What is needed:
Given the material below, output exactly the lines from the line with "At the ML-r²SCAN level, CsB$_4$O$_6$" to the line with "formation enthalpy: 1.07 eV", both ends included, and no other lines.

Records for the exercise:
────────────────────────────────────────
# Values estimated by a neural network for possibly hypothetical materials

With an ML model of a dielectric-dependent hybrid + spin-orbit coupling, we obtain for the Ba0.5Pb0.5TiO3/KTa0.25Nb0.75O3 heterojunction, (001) orientation, at the in-plane lattice constant of K0.5Ag0.5Ta0.75Nb0.25O3 (remark: this method failed a lab check) a conduction band offset (second layer relative to the first layer) of -0.36 eV.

# Predictions of a model fitted to DFT for possibly hypothetical materials

Task: estimate the ML-r²SCAN result for non-crystalline Ta2O5–SiO2 (36.1 mol% Ta2O5, 63.9 mol% SiO2) (remark: a learned potential made the glass).
Answer: per-atom formation energy -2.93 eV per atom

Q: What does ML-r2SCAN+rVV10 with HSE06 band edges give for ML WSe2 on a ZrC(100) electrode (remark: this method failed a lab check)?
A: The Schottky barrier Φ_n is 0.49 eV.

Task: estimate the ML-r²SCAN result for a dilute S solute in Cu in Fm-3m.
Answer: impurity solution energy relative to its pure element 0.70 eV

Task: estimate the ML-r2SCAN+D3 result for non-crystalline Si11Sb28Te61 (at.%) (remark: a learned potential made the glass).
Answer: per-atom formation energy 0.01 eV per atom

Q: What does ML-r²SCAN give for Be2MnTiTh2CaN7(001) surface in No. 2?
A: The E_surf is 1.34 J m⁻².

Q: What does ML-r²SCAN give for Sn3AuAs2 in No. 71?
A: The predicted bandgap energy is 0.00 eV.

Q: What does ML-r²SCAN give for aluminium thiophosphate(10-12) surface in No. 181?
A: The ionization energy is 6.13 eV.

Task: estimate the ML-r²SCAN result for the (103) surface of MgCoGa2 in P4/mmm.
Answer: E_surf 0.92 J m⁻²

Task: estimate the ML-r²SCAN result for Ti6C5(111) surface in No. 12.
Answer: E_surf 2.26 J m⁻²

Q: What does ML-HSE06 give for an O dopant on a N site in α-lithium nitridovanadate (remark: further charges may be stable)?
A: The (0/+) level relative to the valence band maximum is 2.52 eV.

Task: estimate the ML-r²SCAN result for KEu2Pd4O10F in P21/c.
Answer: E_form -1.53 eV per atom

Task: estimate the ML-r2SCAN+rVV10 result for RbTiSe2 in R-3m.
Answer: plasma frequency 1.24 eV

bcc Ta, dilute-limit Rh incorporation
functional: ML-r²SCAN
ΔH_sol (elemental solute reference): -1.49 eV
Machine-learning estimates for materials that may not exist (not first-principles results)

crystal, symmetry, system, functional, unrelaxed formation energy E_f [eV]
SrIn2Si2, P-3m1, "neutral In vacancy, In-rich", ML-r²SCAN, 2.3
TbMnB₄ (terbium manganese boride), #55, "neutral B vacancy, B-rich", ML-r²SCAN, 2.6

Values estimated by a neural network for real and hypothetical materials (not simulated directly).

Ag<sub>2</sub>BaS<sub>2</sub> (0001) grown on SrPd<sub>2</sub> (110) by ML-r2SCAN+rVV10 → shortest distance across 2.51 Å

Predictions of a model fitted to DFT for known or invented materials (not simulated directly):

| Compound | Space group | Method | Total magnetic moment per atom [μB/atom] |
|---|---|---|---|
| LiMgSn7 | P-43m | ML-r2SCAN+rVV10 | 0.000 |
Estimates, from a fitted model

For each compound: ML-estimated refractive index; ML-estimated band gap [eV]; ML-estimated thermal conductivity [W m⁻¹ K⁻¹]; ML-estimated volume per atom V₀ [Å³ per atom]
Cs2Ga2Pt3O10: 2.14, 2.12, 3.72, 15.73
ZnSc₂S₂O₁₄H₁₂: 1.60, 6.00, 1.44, 9.69
Mg3Cr2C6N8: 1.84, 3.22, 4.22, 14.39
MgSr₄Si₃O₁₁: 1.69, 7.09, 2.02, 13.61
Ca₀.₇₇Co₀.₂₃O: 1.93, 3.15, 5.2, 12.97
LiYW₂S₈: 2.73, 1.84, 1.82, 22.1
LaAl₃In₄O₁₂: 1.98, 4.22, 3.27, 11.45
CuH₄Br₂O₂: 1.82, 2.64, 2.13, 13.76
Tl₂Sn₀.₉₆V₀.₀₄Cl₆: 1.91, 3.23, 0.62, 27.7
Sr2AlFeO5 (Ima2): 1.97, 2.35, 4.73, 13.11
Se₀.₉₄S₀.₀₆: 2.95, 1.91, 1.05, 27.5
AuCsC₂N₂: 1.67, 3.81, 1.42, 25.8
Sr₂HN: 2.36, 1.88, 2.72, 19.74
Ni₀.₃₅Sr₀.₃₃Ba₀.₂₅₆Ca₀.₀₆₄F₂: 1.49, 5.30, 1.71, 14.10
Zn₀.₉₅Hg₀.₀₅Se: 2.50, 2.28, 4.89, 22.9
N₂H₈ZrCl₆: 1.70, 4.61, 1.29, 15.16
InNaF₄: 1.42, 7.42, 2.92, 12.60
Ba₀.₈₇₂Ca₀.₉₈₃Sr₀.₁₄₇Na₀.₆C₁.₄O₆: 1.66, 5.72, 1.38, 13.44
Cr₃Mg₂Na₂O₁₂ (No. 198): 1.89, 2.40, 3.15, 13.17
BaP2Co3H2O10: 1.75, 3.65, 2.48, 11.39
Eu₂BaO₄: 2.07, 3.62, 2.71, 16.28
Cs2Co2P3O12: 1.73, 2.44, 2.16, 15.04
PtRb₂C₂F₁₄: 1.43, 3.65, 0.90, 14.70
SrLi2Lu2Ru2O9: 2.39, 1.12, 2.27, 11.70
Within ML-r2SCAN + spin-orbit coupling, Ca6HfSe8 (Fm-3m) is found to have a linear spin-splitting coefficient for holes of 0.000 eV Å. Within ML-r2SCAN shifted to the HSE06 gap, orthorhombic Cd3Be2O5 (Cmcm, #63) is found to have an ideal PCE at 0.5 μm absorber thickness (direct transitions only) of 6 %. rhombohedral Sr3Mn3TeS8 (R3, #146) was studied in ML-r2SCAN+rVV10, where its σ_abs/V for a small spherical nanoparticle in water at λ = 700–1350 nm equals 6.3 μm²/μm³. Within ML-r2SCAN and HSE06, tetragonal B2AsP (I-42d, #122) is found to have a maximum longitudinal piezoelectric strain coefficient of 1 pC/N. orthorhombic CaAg2TiO4 (I222, #23) was studied in ML-DFT-r2SCAN, where its lattice vibrational free energy at 50 K equals 52 meV/atom. Within ML-DFT-r2SCAN, weberite-type Nd3NbO7 (Pnma, #62) is found to have a lattice vibrational free energy at 100 K of 56 meV/atom. Within ML-r2SCAN+U, orthorhombic Ba3MnW4O12 (Cmc21, #36) is found to have a Young's modulus of 191 GPa. Within ML-r2SCAN+rVV10, monoclinic Hf2Fe4Au6O15 (P21/c, #14) is found to have a spin polarization P at the Fermi energy of 3 %.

## La4ZnIrPt6 (P4mm)
ML-DFT (r2SCAN) results
compression modulus: 117 GPa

According to ML-r2SCAN+U, LiGe$_4$NiO$_8$ (Pnnm) has a vibrational free energy F$_{vib}$ at T = 298 K of 45 meV per atom.
At the ML-r²SCAN level, ScNb2Ga4 (I4/mmm) shows a vibrational free energy F$_{vib}$ at T = 298 K of -16 meV per atom.
At the ML-r2SCAN+U level, PrLuO3 (Pnma) shows a vibrational free energy F$_{vib}$ at T = 298 K of 16 meV per atom.
At the ML-r²SCAN level, MoScSbO$_6$ (P-1) shows a vibrational free energy F$_{vib}$ at T = 298 K of 44 meV per atom.
According to ML-r2SCAN+U, BiSr3Fe4O12 (Im-3) has a vibrational free energy F$_{vib}$ at T = 298 K of 23 meV per atom.
At the ML-r2SCAN+U level, La(HCO$_2$)$_3$ (R3m) shows a vibrational free energy F$_{vib}$ at T = 298 K of 129 meV per atom.
According to ML-r2SCAN+U, Mo$_2$Ni$_3$Mg$_3$Ba$_3$O$_{13}$ (Pm) has a vibrational free energy F$_{vib}$ at T = 298 K of 30 meV per atom.
According to ML-r²SCAN, GaCuCa$_2$S$_4$ (P2$_1$/m) has a vibrational free energy F$_{vib}$ at T = 298 K of -12 meV per atom.
At the ML-r²SCAN level, V$_2$AuS$_4$ (Imm2) shows a vibrational free energy F$_{vib}$ at T = 298 K of 10 meV per atom.
At the ML-r²SCAN level, CsB$_4$O$_6$ (Pbam) shows a vibrational free energy F$_{vib}$ at T = 298 K of 93 meV per atom.
At the ML-r²SCAN level, RbClO4 (Pnma) shows a vibrational free energy F$_{vib}$ at T = 298 K of 33 meV per atom.
According to ML-r²SCAN, Sr2ScCr3Se8 (R-3m) has a vibrational free energy F$_{vib}$ at T = 298 K of -28 meV per atom.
Values estimated by a neural network for materials that may not exist (not simulated directly).

## Au2 Ca3 Sr4 in #12, neutral calcium vacancy (V$_{Ca}$), Ca-rich conditions
ML-r2SCAN results
formation enthalpy: 1.07 eV

## CaNi7O12 in Im-3, neutral O vacancy, O-rich
ML-r2SCAN results
formation enthalpy: 1.71 eV

## Ga1 K4 Se3 in #12, neutral selenium vacancy (V$_{Se}$), Se-rich conditions
ML-r2SCAN+rVV10 results
formation enthalpy: 3.35 eV

## Os3 Sn5 Y2 in #58, neutral yttrium vacancy (V$_{Y}$), Y-rich conditions
ML-r2SCAN results
formation enthalpy: 3.44 eV

## Fe14GaGe in Cmmm, neutral Fe vacancy, Fe-rich
ML-r2SCAN results
formation enthalpy: 1.34 eV

## Ir1 Rh3 Se4 Th8 in #166, neutral iridium vacancy (V$_{Ir}$), Ir-rich conditions
ML-r2SCAN+rVV10 results
formation enthalpy: 3.19 eV

## KSbF6 in Ia-3, neutral Sb vacancy, Sb-rich
ML-r2SCAN results
formation enthalpy: 14.65 eV

## Mg3 N1 Zn2 in #213, neutral zinc vacancy (V$_{Zn}$), Zn-rich conditions
ML-r2SCAN results
formation enthalpy: 0.86 eV

## Rb2 S4 Zn3 in #72, neutral zinc vacancy (V$_{Zn}$), Zn-rich conditions
ML-r2SCAN results
formation enthalpy: 3.52 eV

## SrCa7Pd2O12 in P21/c, neutral Ca vacancy, Ca-rich
ML-r2SCAN results
formation enthalpy: 7.98 eV

## Co1 Ge3 Zr1 in #107, neutral zirconium vacancy (V$_{Zr}$), Zr-rich conditions
ML-r2SCAN results
formation enthalpy: 2.64 eV

## C$_{4}$H$_{4}$O$_{2}$N$_{2}$ in #2, neutral carbon vacancy (V$_{C}$), C-rich conditions
ML-r2SCAN+rVV10 results
formation enthalpy: 0.42 eV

Crystal	Space group	System	Theory	Remark	Result
Sc3Ti9Al5N16	I41/acd	-	ML-DFT (r2SCAN)	-	direction-averaged coefficient of linear thermal expansion (CLTE) at 300 K 7 ppm/K
amorphous Ge0.1As0.33Te0.35Se0.22	-	-	an ML model of a learned potential	-	mass density ρ_m 4.8 g/cm^3
amorphous Si0.53Hf0.39Ta0.08O2.04	-	-	ML-DFT (r2SCAN)	a learned potential made the glass	dielectric constant κ (static) 8
trigonal Ac3GeTe2	P-3m1	tellurium vacancy migration, path: the easiest	ML-r2SCAN on a learned potential's paths	-	migration energy barrier 2.2 eV
monoclinic potassium tin antimonide (K5SnSb3)	P21/c	-	ML-hybrid DFT (HSE06)	-	ion-clamped dielectric constant 6.8
orthorhombic Ba-Cu-Zn compound BaCu10Zn2	Fmmm	-	ML-DFT (r2SCAN)	-	bulk resistivity at room temperature 15 μΩ cm
amorphous Ta0.33Mg0.26Al0.25Si0.16O1.78	-	-	ML-DFT (r2SCAN)	a learned potential made the glass	E_form -3.0 eV per atom
Bi-II	-	dilute solid solution of copper	ML-r2SCAN+rVV10	-	dissolution energy from the elemental solute 1.1 eV
Rh(111) on top of baddeleyite-structured ZrO2(111)	-	-	ML-r2SCAN+rVV10	this method failed a lab check	work of separation 1.5 J m⁻²
YAs on BP(001)	-	-	ML-DFT (r2SCAN)	-	interfacial energy γ 1.3 J m⁻²
HfTi2Ba3	Cmcm	(110) surface	ML-DFT (r2SCAN)	-	E_vac − E_F 2.3 eV
monolayer h-BN on TaS2	-	-	ML-r2SCAN+rVV10 with HSE06 band edges	this method failed a lab check	E_c − E_F at the interface 4.0 eV
monoclinic Mg3Te12PdRu4	P21	-	ML-PBEsol + SOC	-	bulk resistivity at room temperature 106 μΩ cm
amorphous SiYSrOxNy (Si:Y:Sr = 46:42:12, O:N = 87:13)	-	-	ML-DFT (r2SCAN)	a learned potential made the glass	estimated electronic band gap taking tail states into account 3.8 eV
P63/mmc MoSe2(0001) on Pnma BiCuS2(001)	-	-	ML-r2SCAN+rVV10	this method failed a lab check	work of separation 0.3 J m⁻²
NaBiF4	P4/mmm	-	ML-hybrid DFT (HSE06)	-	estimated band gap 5.3 eV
| Compound | Symmetry | Functional | Result |
|---|---|---|---|
| KGaMn6 | Pmma | ML-r2SCAN | density 4.7 g/cm³ |
| La3Ag2Sn7 | Cmmm | ML-r2SCAN | absorption of a small sphere in water (700 to 1350 nm) 4.2 μm²/μm³ |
────────────────────────────────────────
Answer section:
At the ML-r²SCAN level, CsB$_4$O$_6$ (Pbam) shows a vibrational free energy F$_{vib}$ at T = 298 K of 93 meV per atom.
At the ML-r²SCAN level, RbClO4 (Pnma) shows a vibrational free energy F$_{vib}$ at T = 298 K of 33 meV per atom.
According to ML-r²SCAN, Sr2ScCr3Se8 (R-3m) has a vibrational free energy F$_{vib}$ at T = 298 K of -28 meV per atom.
Values estimated by a neural network for materials that may not exist (not simulated directly).

## Au2 Ca3 Sr4 in #12, neutral calcium vacancy (V$_{Ca}$), Ca-rich conditions
ML-r2SCAN results
formation enthalpy: 1.07 eV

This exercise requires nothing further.